> REQUIREMENT
Every line from the one with "TlSbP$_2$Se$_6$ & P2$_1$, monoclinic" to the one with "V$_3$O$_2$(BO$_3$) & P2$_1$2$_1$2, orthorhombic", including those two, is to be copied exactly; all other lines of the entries below are left out.

> DATA PROVIDED
Formula & Symmetry & Case & Method & Result \\
\hline
FrCuTe3Se & P212121 & temperature: 300 & ML-r²SCAN+rVV10 & mean lattice thermal conductivity with one isotope of each element at 300 K by the Boltzmann equation in r2SCAN 0.43 W/(m K) \\
orthorhombic MgBe₃TeSeS₂ & Pmn2₁ & temperature: 300 & ML-DFT-r2SCAN & mean lattice thermal conductivity with one isotope of each element at 300 K by the Boltzmann equation in r2SCAN 20.7 W/(m K) \\
CuWO$_4$ & Pnma, orthorhombic & at 300 K & ML-DFT-r2SCAN & isotopically pure lattice thermal conductivity 5.0 W/(m K) \\
CaGa$_3$HSe$_4$S$_2$ & P2$_1$/c, monoclinic & temperature: 300 & ML-DFT-r2SCAN & mean lattice thermal conductivity with one isotope of each element at 300 K by the Boltzmann equation in r2SCAN 1.13 W/(m K) \\
TlSbP$_2$Se$_6$ & P2$_1$, monoclinic & - & ML-r²SCAN+rVV10 & mean lattice thermal conductivity with one isotope of each element at 300 K by the Boltzmann equation in r2SCAN 0.43 W/(m K) \\
CaWRuO$_6$ & P$\bar{3}$1c, trigonal & at 300 K & ML-DFT-r2SCAN & isotopically pure lattice thermal conductivity 4.5 W/(m K) \\
Zn3BeSe4 & P-43m & temperature: 300 & ML-DFT-r2SCAN & mean lattice thermal conductivity with one isotope of each element at 300 K by the Boltzmann equation in r2SCAN 16.5 W/(m K) \\
V$_3$O$_2$(BO$_3$) & P2$_1$2$_1$2, orthorhombic & at 300 K & ML-r²SCAN+U & isotopically pure lattice thermal conductivity 11.6 W/(m K) \\
Ca3PN & P-42m & at 300 K & ML-DFT-r2SCAN & isotopically pure lattice thermal conductivity 3.5 W/(m K) \\
Ag$_2$MgGeTe$_4$ & I$\bar{4}$, tetragonal & - & ML-r²SCAN+rVV10 & mean lattice thermal conductivity with one isotope of each element at 300 K by the Boltzmann equation in r2SCAN 0.88 W/(m K) \\
BaHfWO$_6$ & P$\bar{3}$1c, trigonal & at 300 K & ML-DFT-r2SCAN & isotopically pure lattice thermal conductivity 2.56 W/(m K) \\
Mg7ZnIn14Ga2Sn8Sb32 & P-1 & at 300 K & ML-r²SCAN+rVV10 & isotopically pure lattice thermal conductivity 4.8 W/(m K) \\
Au$_2$P$_2$S$_6$ & C2/c, monoclinic & at 300 K & ML-DFT-r2SCAN & isotopically pure lattice thermal conductivity 1.25 W/(m K) \\
Li$_3$IrH$_6$ & Im$\bar{3}$m, cubic & temperature: 300 & ML-DFT-r2SCAN & mean lattice thermal conductivity with one isotope of each element at 300 K by the Boltzmann equation in r2SCAN 2.94 W/(m K) \\
Na$_2$BeGeO$_4$ & P2$_1$/c, monoclinic & at 300 K & ML-DFT-r2SCAN & isotopically pure lattice thermal conductivity 4.0 W/(m K) \\
Ti3NbB3O13 & P3 & - & ML-DFT-r2SCAN & mean lattice thermal conductivity with one isotope of each element at 300 K by the Boltzmann equation in r2SCAN 8.5 W/(m K) \\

> RESPONSE BELOW
TlSbP$_2$Se$_6$ & P2$_1$, monoclinic & - & ML-r²SCAN+rVV10 & mean lattice thermal conductivity with one isotope of each element at 300 K by the Boltzmann equation in r2SCAN 0.43 W/(m K) \\
CaWRuO$_6$ & P$\bar{3}$1c, trigonal & at 300 K & ML-DFT-r2SCAN & isotopically pure lattice thermal conductivity 4.5 W/(m K) \\
Zn3BeSe4 & P-43m & temperature: 300 & ML-DFT-r2SCAN & mean lattice thermal conductivity with one isotope of each element at 300 K by the Boltzmann equation in r2SCAN 16.5 W/(m K) \\
V$_3$O$_2$(BO$_3$) & P2$_1$2$_1$2, orthorhombic & at 300 K & ML-r²SCAN+U & isotopically pure lattice thermal conductivity 11.6 W/(m K) \\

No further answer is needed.